* WHAT YOU WILL DO
Every line from the one containing "Al 3.996 7.205 5.892" to the one containing "Al 7.331 6.178 13.244" in the records below, both included, must be set down exactly, and no other line.

Stored items
____
Al 1.043 8.431 1.056
Cu 7.33 7.245 1.544
Cu 3.241 7.186 1.645
Cu 7.439 12.091 1.563
Cu 3.236 2.311 1.651
Al 3.938 4.649 1.85
Al 6.684 4.675 1.794
Al 3.839 9.618 1.832
Al 6.823 9.653 1.849
Cu 1.075 7.252 22.241
Cu 5.279 7.357 22.188
Al 4.603 9.841 22.171
Cu 5.276 12.266 22.185
Cu 1.073 2.346 22.286
Al 7.438 8.477 22.813
Al 7.352 13.242 23.09
Al 3.236 3.047 23.456
Al 3.141 7.976 23.458
Al 8.261 5.855 23.911
Al 8.46 10.733 23.936
Cu 2.489 5.522 24.067
Al 1.086 1.103 2.406
Al 1.128 5.875 2.391
Al 5.323 7.275 3.093
Al 5.346 12.107 3.073
Cu 7.454 6.015 3.743
Al 2.416 3.514 3.822
Cu 3.224 5.985 3.813
Al 2.438 8.388 3.822
Al 8.249 8.403 3.781
Cu 3.216 10.875 3.832
Cu 7.492 10.905 3.8
Al 8.257 13.303 3.767
Al 5.35 4.711 4.448
Al 5.348 9.594 4.467
Al 1.091 1.181 5.216
Al 1.113 6.049 5.227
Cu 7.468 4.797 5.844
Al 3.998 2.341 5.889
Cu 3.235 4.77 5.894
Al 3.993 7.215 5.89
Al 6.707 7.232 5.859
Cu 3.227 9.652 5.899
Cu 7.466 9.662 5.863
Al 6.7 12.109 5.858
Al 1.101 3.528 6.528
Al 1.1 8.397 6.52
Al 5.354 4.851 7.277
Al 5.351 9.721 7.304
Al 8.254 6.051 7.925
Cu 7.476 8.459 7.948
Al 2.411 10.926 7.94
Al 8.295 10.948 7.906
Cu 7.476 13.306 7.93
Cu 3.223 3.571 7.98
Al 2.461 6.015 7.975
Cu 3.226 8.437 7.975
Al 5.362 7.184 8.613
Al 5.349 12.064 8.608
Al 1.092 3.68 9.344
Al 1.094 8.605 9.316
Al 6.688 4.886 9.816
Al 6.801 9.803 9.869
Al 3.849 9.726 9.97
Cu 3.199 2.365 10.106
Al 3.897 4.772 10.084
Cu 3.184 7.208 10.078
Cu 7.516 7.225 10.104
Cu 7.417 12.206 10.21
Al 1.024 6.084 10.785
Al 1.184 1.333 11.007
Al 5.363 6.726 11.321
Al 5.246 11.768 11.384
Al 0.137 8.783 11.835
P 5.46 9.296 11.832
Al 8.353 8.742 11.891
Cu 6.21 4.253 12.111
Al 2.976 8.477 12.224
Cu 3.107 6.036 12.263
Al 3.064 3.343 12.366
Al 7.452 6.279 13.04
Al 7.439 11.198 13.037
Cu 5.249 7.558 13.646
Cu 1.03 2.63 13.657
Cu 1.083 7.486 13.655
Cu 5.221 12.411 13.739
Al 1.562 5.074 13.834
Al 4.587 5.105 13.935
Al 1.691 10.041 13.851
Al 4.374 10.106 13.937
Al 7.382 8.813 14.512
Al 7.37 13.638 14.481
Al 3.149 7.426 15.104
Al 3.121 2.596 15.167
Cu 1.019 8.678 15.824
Cu 5.24 8.703 15.827
Al 6.06 11.158 15.846
Al 0.211 1.397 15.856
Cu 1.011 3.799 15.862
Cu 5.255 3.809 15.909
Al 0.232 6.283 15.867
Al 6.03 6.298 15.9
Al 3.13 5.124 16.533
Al 3.122 9.978 16.532
Al 7.366 8.592 17.291
Al 7.381 13.468 17.294
Al 1.781 2.532 17.941
Cu 1.01 4.972 17.939
Al 1.775 7.411 17.933
Cu 1.009 9.852 17.916
Cu 5.256 9.87 17.948
Cu 5.248 4.99 17.976
Al 4.483 7.433 17.951
Al 4.486 12.3 17.971
Al 7.375 6.248 18.594
Al 7.38 11.116 18.596
Al 3.131 4.881 19.375
Al 3.131 9.757 19.352
Cu 1.004 1.267 20.016
Al 0.195 3.648 19.991
Cu 1.007 6.15 20.016
Al 0.216 8.534 19.993
Al 6.036 3.709 20.052
Cu 5.252 6.179 20.055
Al 6.018 8.587 20.054
Cu 5.257 11.033 20.063
Al 3.129 2.523 20.691
Al 3.133 7.42 20.685
Al 7.381 5.948 21.375
Al 7.393 10.924 21.399
Al 1.723 4.756 21.909
Al 1.756 9.666 21.923
Al 4.537 4.933 22.076

A periodic cell (Al92Cu45P), relaxed in r2SCAN with the first 26 atoms held:
138
Lattice="8.4873 4.8752 0 0 9.7504 0 0 0 24.1337" pbc="T T T"
Cu 2.206 10.492 0.028
Al 5.259 6.214 0.235
Cu 5.397 8.657 0.212
Al 5.373 11.349 0.301
Al 1.018 3.475 0.866
Al 1.043 8.431 1.056
Cu 7.33 7.245 1.544
Cu 3.241 7.186 1.645
Cu 7.439 12.091 1.563
Cu 3.236 2.311 1.651
Al 3.938 4.649 1.85
Al 6.684 4.675 1.794
Al 3.839 9.618 1.832
Al 6.823 9.653 1.849
Cu 1.075 7.252 22.241
Cu 5.279 7.357 22.188
Al 4.603 9.841 22.171
Cu 5.276 12.266 22.185
Cu 1.073 2.346 22.286
Al 7.438 8.477 22.813
Al 7.352 13.242 23.09
Al 3.236 3.047 23.456
Al 3.141 7.976 23.458
Al 8.261 5.855 23.911
Al 8.46 10.733 23.936
Cu 2.489 5.522 24.067
Al 1.096 1.102 2.405
Al 1.131 5.875 2.392
Al 5.322 7.278 3.082
Al 5.347 12.127 3.07
Cu 7.457 6.035 3.732
Al 2.428 3.526 3.84
Cu 3.23 5.983 3.813
Al 2.439 8.387 3.814
Al 8.261 8.422 3.767
Cu 3.229 10.891 3.837
Cu 7.492 10.931 3.793
Al 8.26 13.328 3.76
Al 5.354 9.605 4.444
Al 5.341 4.726 4.466
Al 1.097 1.219 5.197
Al 1.127 6.067 5.218
Cu 7.476 4.847 5.826
Al 6.692 7.279 5.824
Cu 7.47 9.708 5.838
Al 6.682 12.171 5.832
Al 3.991 2.363 5.945
Cu 3.225 4.771 5.935
Al 3.996 7.205 5.892
Cu 3.24 9.645 5.872
Al 1.106 8.43 6.502
Al 1.121 3.535 6.564
Al 5.338 4.864 7.308
Al 5.333 9.762 7.285
Al 8.295 6.162 7.879
Cu 7.445 8.531 7.901
Al 2.431 10.853 7.901
Al 8.294 11.051 7.856
Cu 7.531 13.436 7.918
Al 2.47 6.032 7.993
Cu 3.21 8.457 7.974
Cu 3.202 3.512 8.174
Al 5.47 12.128 8.513
Al 5.357 7.215 8.571
Al 0.986 4.074 9.314
Al 1.096 8.742 9.384
Al 6.816 5.059 9.845
Al 6.806 9.933 9.837
Al 4.046 4.899 10.024
Al 4.125 9.53 10.018
Cu 3.152 7.27 10.115
Cu 7.501 7.448 10.086
Cu 7.404 12.338 10.132
P 3.145 2.029 10.206
Al 1.002 6.324 11.06
Al 0.961 1.386 11.166
Al 5.397 6.89 11.327
Al 5.355 11.615 11.397
Al 0.007 3.94 11.863
Cu 5.806 4.335 11.931
Al 8.384 13.671 11.94
Cu 6.004 9.227 12.039
Cu 3.236 5.885 12.198
Al 3.15 8.369 12.319
Al 3.179 3.329 12.371
Al 7.331 6.178 13.244
Al 7.397 11.077 13.233
Cu 1.029 2.553 13.583
Cu 1.061 7.436 13.613
Cu 5.186 7.474 13.706
Cu 5.223 12.376 13.717
Al 1.722 9.956 13.831
Al 1.647 5.025 13.853
Al 4.483 10.01 13.929
Al 4.519 5.066 14.071
Al 7.331 8.675 14.492
Al 7.335 13.547 14.542
Al 3.115 2.521 15.143
Al 3.12 7.37 15.175
Al 0.237 1.325 15.838
Cu 0.998 3.721 15.836
Al 0.228 6.206 15.849
Cu 1.009 8.608 15.827
Cu 5.246 3.734 15.947
Al 6.052 6.254 15.933
Cu 5.224 8.644 15.897
Al 6.034 11.103 15.903
Al 3.116 9.919 16.533
Al 3.115 5.037 16.556
Al 7.362 8.546 17.293
Al 7.377 13.413 17.323
Al 1.77 2.484 17.926
Cu 1 4.922 17.924
Al 1.759 7.364 17.933
Cu 1.002 9.801 17.921
Cu 5.246 4.957 17.993
Al 4.47 7.395 17.983
Cu 5.243 9.829 17.987
Al 4.464 12.262 17.99
Al 7.377 6.209 18.597
Al 7.376 11.067 18.602
Al 3.127 4.856 19.381
Al 3.121 9.736 19.362
Cu 1 1.246 20.015
Al 0.2 3.621 19.991
Cu 1 6.119 20.012
Al 0.213 8.506 20.007
Al 6.035 3.688 20.062
Cu 5.256 6.16 20.064
Al 6.027 8.572 20.068
Cu 5.255 11.02 20.072
Al 3.125 2.504 20.696
Al 3.126 7.396 20.687
Al 7.384 5.938 21.382
Al 7.393 10.925 21.403
Al 1.724 4.748 21.91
____
* RESULT FOR THIS TASK
Al 3.996 7.205 5.892
Cu 3.24 9.645 5.872
Al 1.106 8.43 6.502
Al 1.121 3.535 6.564
Al 5.338 4.864 7.308
Al 5.333 9.762 7.285
Al 8.295 6.162 7.879
Cu 7.445 8.531 7.901
Al 2.431 10.853 7.901
Al 8.294 11.051 7.856
Cu 7.531 13.436 7.918
Al 2.47 6.032 7.993
Cu 3.21 8.457 7.974
Cu 3.202 3.512 8.174
Al 5.47 12.128 8.513
Al 5.357 7.215 8.571
Al 0.986 4.074 9.314
Al 1.096 8.742 9.384
Al 6.816 5.059 9.845
Al 6.806 9.933 9.837
Al 4.046 4.899 10.024
Al 4.125 9.53 10.018
Cu 3.152 7.27 10.115
Cu 7.501 7.448 10.086
Cu 7.404 12.338 10.132
P 3.145 2.029 10.206
Al 1.002 6.324 11.06
Al 0.961 1.386 11.166
Al 5.397 6.89 11.327
Al 5.355 11.615 11.397
Al 0.007 3.94 11.863
Cu 5.806 4.335 11.931
Al 8.384 13.671 11.94
Cu 6.004 9.227 12.039
Cu 3.236 5.885 12.198
Al 3.15 8.369 12.319
Al 3.179 3.329 12.371
Al 7.331 6.178 13.244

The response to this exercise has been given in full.